Your goal: Here are some records. Copy each one exactly.

Data records:
#####

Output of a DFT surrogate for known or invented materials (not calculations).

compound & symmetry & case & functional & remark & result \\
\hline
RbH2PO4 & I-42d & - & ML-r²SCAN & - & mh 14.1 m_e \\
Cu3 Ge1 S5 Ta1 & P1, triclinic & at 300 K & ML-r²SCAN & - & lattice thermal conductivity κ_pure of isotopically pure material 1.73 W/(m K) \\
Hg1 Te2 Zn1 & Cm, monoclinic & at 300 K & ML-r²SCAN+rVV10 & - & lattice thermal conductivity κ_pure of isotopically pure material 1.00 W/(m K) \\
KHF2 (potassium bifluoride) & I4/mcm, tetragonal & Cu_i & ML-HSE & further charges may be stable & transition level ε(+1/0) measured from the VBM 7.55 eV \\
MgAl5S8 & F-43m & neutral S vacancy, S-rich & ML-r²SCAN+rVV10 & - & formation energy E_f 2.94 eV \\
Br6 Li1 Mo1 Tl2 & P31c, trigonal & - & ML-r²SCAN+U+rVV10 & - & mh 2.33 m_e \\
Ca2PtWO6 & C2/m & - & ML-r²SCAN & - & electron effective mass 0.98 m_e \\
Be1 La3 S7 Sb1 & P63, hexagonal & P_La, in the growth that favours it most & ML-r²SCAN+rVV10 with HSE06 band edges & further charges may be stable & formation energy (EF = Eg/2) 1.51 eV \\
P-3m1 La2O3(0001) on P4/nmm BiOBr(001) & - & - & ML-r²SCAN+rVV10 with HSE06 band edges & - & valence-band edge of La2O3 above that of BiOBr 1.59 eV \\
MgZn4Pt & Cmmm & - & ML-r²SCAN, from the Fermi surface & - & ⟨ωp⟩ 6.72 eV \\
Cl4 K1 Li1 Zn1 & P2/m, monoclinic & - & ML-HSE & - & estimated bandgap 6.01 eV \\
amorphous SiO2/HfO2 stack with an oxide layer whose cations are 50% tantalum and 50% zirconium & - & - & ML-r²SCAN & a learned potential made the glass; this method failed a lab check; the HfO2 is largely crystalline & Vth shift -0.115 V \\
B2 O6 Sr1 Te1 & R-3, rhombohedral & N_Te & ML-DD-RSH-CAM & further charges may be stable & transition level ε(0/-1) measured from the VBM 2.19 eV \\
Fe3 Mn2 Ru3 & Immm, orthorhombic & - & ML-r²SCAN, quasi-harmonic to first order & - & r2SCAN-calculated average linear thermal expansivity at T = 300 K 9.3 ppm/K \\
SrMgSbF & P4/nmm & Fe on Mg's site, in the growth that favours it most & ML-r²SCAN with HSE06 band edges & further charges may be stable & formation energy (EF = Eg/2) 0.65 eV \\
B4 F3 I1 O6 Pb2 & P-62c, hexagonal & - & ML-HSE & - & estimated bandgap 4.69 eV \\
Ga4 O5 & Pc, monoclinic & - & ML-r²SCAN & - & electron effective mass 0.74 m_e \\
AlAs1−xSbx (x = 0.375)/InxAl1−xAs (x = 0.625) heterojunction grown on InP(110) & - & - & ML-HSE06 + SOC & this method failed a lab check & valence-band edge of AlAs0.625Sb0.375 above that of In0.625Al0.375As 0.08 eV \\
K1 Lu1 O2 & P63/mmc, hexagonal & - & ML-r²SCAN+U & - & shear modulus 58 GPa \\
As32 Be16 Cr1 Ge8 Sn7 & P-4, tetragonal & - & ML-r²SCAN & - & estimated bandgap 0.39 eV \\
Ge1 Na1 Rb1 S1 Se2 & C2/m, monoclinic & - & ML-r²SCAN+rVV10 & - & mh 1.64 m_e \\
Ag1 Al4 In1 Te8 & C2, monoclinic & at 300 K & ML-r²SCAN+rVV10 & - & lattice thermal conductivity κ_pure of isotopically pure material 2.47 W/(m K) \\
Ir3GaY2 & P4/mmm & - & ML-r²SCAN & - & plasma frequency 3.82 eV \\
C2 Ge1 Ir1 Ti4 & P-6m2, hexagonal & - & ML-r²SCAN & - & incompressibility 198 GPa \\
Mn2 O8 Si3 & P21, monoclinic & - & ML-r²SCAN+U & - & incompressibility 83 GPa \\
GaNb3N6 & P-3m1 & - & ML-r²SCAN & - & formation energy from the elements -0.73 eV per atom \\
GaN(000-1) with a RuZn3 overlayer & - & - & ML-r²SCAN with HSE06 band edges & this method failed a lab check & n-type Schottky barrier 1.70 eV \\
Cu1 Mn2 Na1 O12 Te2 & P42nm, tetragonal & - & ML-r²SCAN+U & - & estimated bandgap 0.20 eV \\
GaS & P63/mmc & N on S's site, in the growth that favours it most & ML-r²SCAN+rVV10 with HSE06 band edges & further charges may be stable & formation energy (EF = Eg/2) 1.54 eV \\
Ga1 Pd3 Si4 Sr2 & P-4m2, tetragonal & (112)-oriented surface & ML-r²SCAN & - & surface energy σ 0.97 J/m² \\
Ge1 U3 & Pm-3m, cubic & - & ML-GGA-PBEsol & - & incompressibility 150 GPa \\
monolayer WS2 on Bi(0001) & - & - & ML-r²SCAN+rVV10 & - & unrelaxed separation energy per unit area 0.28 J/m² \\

#####

Expected answer:
Output of a DFT surrogate for known or invented materials (not calculations).

compound & symmetry & case & functional & remark & result \\
\hline
RbH2PO4 & I-42d & - & ML-r²SCAN & - & mh 14.1 m_e \\
Cu3 Ge1 S5 Ta1 & P1, triclinic & at 300 K & ML-r²SCAN & - & lattice thermal conductivity κ_pure of isotopically pure material 1.73 W/(m K) \\
Hg1 Te2 Zn1 & Cm, monoclinic & at 300 K & ML-r²SCAN+rVV10 & - & lattice thermal conductivity κ_pure of isotopically pure material 1.00 W/(m K) \\
KHF2 (potassium bifluoride) & I4/mcm, tetragonal & Cu_i & ML-HSE & further charges may be stable & transition level ε(+1/0) measured from the VBM 7.55 eV \\
MgAl5S8 & F-43m & neutral S vacancy, S-rich & ML-r²SCAN+rVV10 & - & formation energy E_f 2.94 eV \\
Br6 Li1 Mo1 Tl2 & P31c, trigonal & - & ML-r²SCAN+U+rVV10 & - & mh 2.33 m_e \\
Ca2PtWO6 & C2/m & - & ML-r²SCAN & - & electron effective mass 0.98 m_e \\
Be1 La3 S7 Sb1 & P63, hexagonal & P_La, in the growth that favours it most & ML-r²SCAN+rVV10 with HSE06 band edges & further charges may be stable & formation energy (EF = Eg/2) 1.51 eV \\
P-3m1 La2O3(0001) on P4/nmm BiOBr(001) & - & - & ML-r²SCAN+rVV10 with HSE06 band edges & - & valence-band edge of La2O3 above that of BiOBr 1.59 eV \\
MgZn4Pt & Cmmm & - & ML-r²SCAN, from the Fermi surface & - & ⟨ωp⟩ 6.72 eV \\
Cl4 K1 Li1 Zn1 & P2/m, monoclinic & - & ML-HSE & - & estimated bandgap 6.01 eV \\
amorphous SiO2/HfO2 stack with an oxide layer whose cations are 50% tantalum and 50% zirconium & - & - & ML-r²SCAN & a learned potential made the glass; this method failed a lab check; the HfO2 is largely crystalline & Vth shift -0.115 V \\
B2 O6 Sr1 Te1 & R-3, rhombohedral & N_Te & ML-DD-RSH-CAM & further charges may be stable & transition level ε(0/-1) measured from the VBM 2.19 eV \\
Fe3 Mn2 Ru3 & Immm, orthorhombic & - & ML-r²SCAN, quasi-harmonic to first order & - & r2SCAN-calculated average linear thermal expansivity at T = 300 K 9.3 ppm/K \\
SrMgSbF & P4/nmm & Fe on Mg's site, in the growth that favours it most & ML-r²SCAN with HSE06 band edges & further charges may be stable & formation energy (EF = Eg/2) 0.65 eV \\
B4 F3 I1 O6 Pb2 & P-62c, hexagonal & - & ML-HSE & - & estimated bandgap 4.69 eV \\
Ga4 O5 & Pc, monoclinic & - & ML-r²SCAN & - & electron effective mass 0.74 m_e \\
AlAs1−xSbx (x = 0.375)/InxAl1−xAs (x = 0.625) heterojunction grown on InP(110) & - & - & ML-HSE06 + SOC & this method failed a lab check & valence-band edge of AlAs0.625Sb0.375 above that of In0.625Al0.375As 0.08 eV \\
K1 Lu1 O2 & P63/mmc, hexagonal & - & ML-r²SCAN+U & - & shear modulus 58 GPa \\
As32 Be16 Cr1 Ge8 Sn7 & P-4, tetragonal & - & ML-r²SCAN & - & estimated bandgap 0.39 eV \\
Ge1 Na1 Rb1 S1 Se2 & C2/m, monoclinic & - & ML-r²SCAN+rVV10 & - & mh 1.64 m_e \\
Ag1 Al4 In1 Te8 & C2, monoclinic & at 300 K & ML-r²SCAN+rVV10 & - & lattice thermal conductivity κ_pure of isotopically pure material 2.47 W/(m K) \\
Ir3GaY2 & P4/mmm & - & ML-r²SCAN & - & plasma frequency 3.82 eV \\
C2 Ge1 Ir1 Ti4 & P-6m2, hexagonal & - & ML-r²SCAN & - & incompressibility 198 GPa \\
Mn2 O8 Si3 & P21, monoclinic & - & ML-r²SCAN+U & - & incompressibility 83 GPa \\
GaNb3N6 & P-3m1 & - & ML-r²SCAN & - & formation energy from the elements -0.73 eV per atom \\
GaN(000-1) with a RuZn3 overlayer & - & - & ML-r²SCAN with HSE06 band edges & this method failed a lab check & n-type Schottky barrier 1.70 eV \\
Cu1 Mn2 Na1 O12 Te2 & P42nm, tetragonal & - & ML-r²SCAN+U & - & estimated bandgap 0.20 eV \\
GaS & P63/mmc & N on S's site, in the growth that favours it most & ML-r²SCAN+rVV10 with HSE06 band edges & further charges may be stable & formation energy (EF = Eg/2) 1.54 eV \\
Ga1 Pd3 Si4 Sr2 & P-4m2, tetragonal & (112)-oriented surface & ML-r²SCAN & - & surface energy σ 0.97 J/m² \\
Ge1 U3 & Pm-3m, cubic & - & ML-GGA-PBEsol & - & incompressibility 150 GPa \\
monolayer WS2 on Bi(0001) & - & - & ML-r²SCAN+rVV10 & - & unrelaxed separation energy per unit area 0.28 J/m² \\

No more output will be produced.